* _What is needed_
Go through the entries below and print, exactly, the lines starting at the one with "The surrogate HSE06 value" and ending at the one with "The value we", keeping both ends and no others.

Saved data entries:
+ + +
Neither calculated nor measured, every value below is a machine-learned model's estimate of what the named method would find. Some random noise has been added.

For the separation energy per unit area (after relaxation, impurity kept on the side that minimizes the energy) of Co(0001)/HfO2(111) (baddeleyite structure) with 10.3 atoms of O per square nanometre between film and substrate (remark: not checked against measurements), surrogate r2SCAN yields about 0.8 J/m².
Question: For rock salt-type NaF(001) coated with In(101), with 4.4e14 atoms/cm² of O at the boundary (remark: this method failed a lab check: a work of adhesion's change between two substrates), what is the relaxed work of separation (cost per unit area of detaching the film, with the impurity on the more favourable face) in surrogate r2SCAN+rVV10? Answer: 0.39 J/m2.
With exchange and correlation described by surrogate HSE06, the defect binding energy (pair and separate parts all uncharged, positive means bound) for rutile SnO2 containing Zn at an interstitial site and the W-on-Sn substitution as nearest neighbours is 0.71 eV.
The table lists the surrogate r2SCAN film-substrate work of separation (including relaxation, with the impurity remaining on the surface where it is more stable) for the TiN(001)/LaAlO3(11-20) (rhombohedral perovskite structure) interface after the addition of S impurities at 9.9e14 cm⁻² (remark: not checked against measurements) as 0.2 J/m2.
Surrogate HSE06 binding energy (cost of moving the two defects far apart, all species neutral) for a complex of interstitial Pt and vanadium at a site normally held by Si at nearest-neighbour separation in Si: about 1.5 eV.
Note on a single Al atom replacing Si at the boundary between Si(001) and a film of YZn (remark: an idealized interface): segregation energy with surrogate r2SCAN is -1.3 eV.
Q: What is the surrogate HSE06 incremental binding energy (separate cluster and interstitial minus the combined complex, all neutral) for a single Mn interstitial bound to a monovacancy with three Te substituted in its first shell in silicon? A: 0.66 eV.
Surrogate r2SCAN | Se occupying one Ge site at the Pb/Ge(001) interface (remark: an idealized interface) | best-site segregation energy | about -2.7 eV
System: the S-on-Ge substitution immediately neighbouring one Cr atom in place of a host Si atom in SiGe (F-43m); functional: surrogate HSE06; neutral complex binding energy: about 2.6 eV.
The surrogate r2SCAN prediction for the work of separation (relaxed separated slabs minus the joined interface, per unit area, with the impurity on its preferred side) of the Ag(001)/Al-ended 211 MAX-type Ti2AlC(0001) boundary decorated with 0.18 ML of F (remark: not checked against measurements) is about 1.6 J/m2.
We report the surrogate r2SCAN+rVV10 work of separation (relaxed, with the impurity staying on whichever surface gives the lower energy) for a layer of Rh(111) on a substrate of LaPO4(010) (monazite structure) with F at an areal density of 4.6 nm^-2 sandwiched between them (remark: this method failed a lab check: a work of adhesion's change between two substrates) as about 1.3 J/m2.
The surrogate r2SCAN value of the minimum segregation energy (interface minus semiconductor interior, at the most favourable site) for interstitial Hf at the junction of TaC (rock salt) and SiGe(110) (remark: an idealized interface) is -3.2 eV.
Question: For the 1NN complex of an extra vanadium atom between lattice sites with Zn substituting for Sn in SnO (P4/nmm), what is the binding energy (energy released when two neutral defects form a neutral pair) in surrogate HSE06? Answer: 1.1 eV.
The surrogate HSE06 value of the neutral binding energy (referenced to the two isolated neutral defects, positive if pairing is favoured) for a defect pair in anatase TiO2 with one Cr atom in place of a host Ti atom next to the V_Ti defect is about 1.9 eV.
The value we adopt for the surrogate r2SCAN+rVV10 relaxed film-substrate work of separation of the Ce(001)/anti-CdI2-type Ta2C(01-12) interface with Cl at 1.8 atoms per nm² (remark: this method has passed no lab check, and failed one on pairs that react) is 3.1 J/m².
According to surrogate r2SCAN, the dopant segregation energy (best interface site relative to the semiconductor interior, negative if the interface is preferred) for In on a host lattice site at the interface between amorphous HfO2 and Si(001) (remark: an idealized interface; a learned potential made the glass) equals about -0.19 eV.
+ + +
* _Reply to the task_
The surrogate HSE06 value of the neutral binding energy (referenced to the two isolated neutral defects, positive if pairing is favoured) for a defect pair in anatase TiO2 with one Cr atom in place of a host Ti atom next to the V_Ti defect is about 1.9 eV.
The value we adopt for the surrogate r2SCAN+rVV10 relaxed film-substrate work of separation of the Ce(001)/anti-CdI2-type Ta2C(01-12) interface with Cl at 1.8 atoms per nm² (remark: this method has passed no lab check, and failed one on pairs that react) is 3.1 J/m².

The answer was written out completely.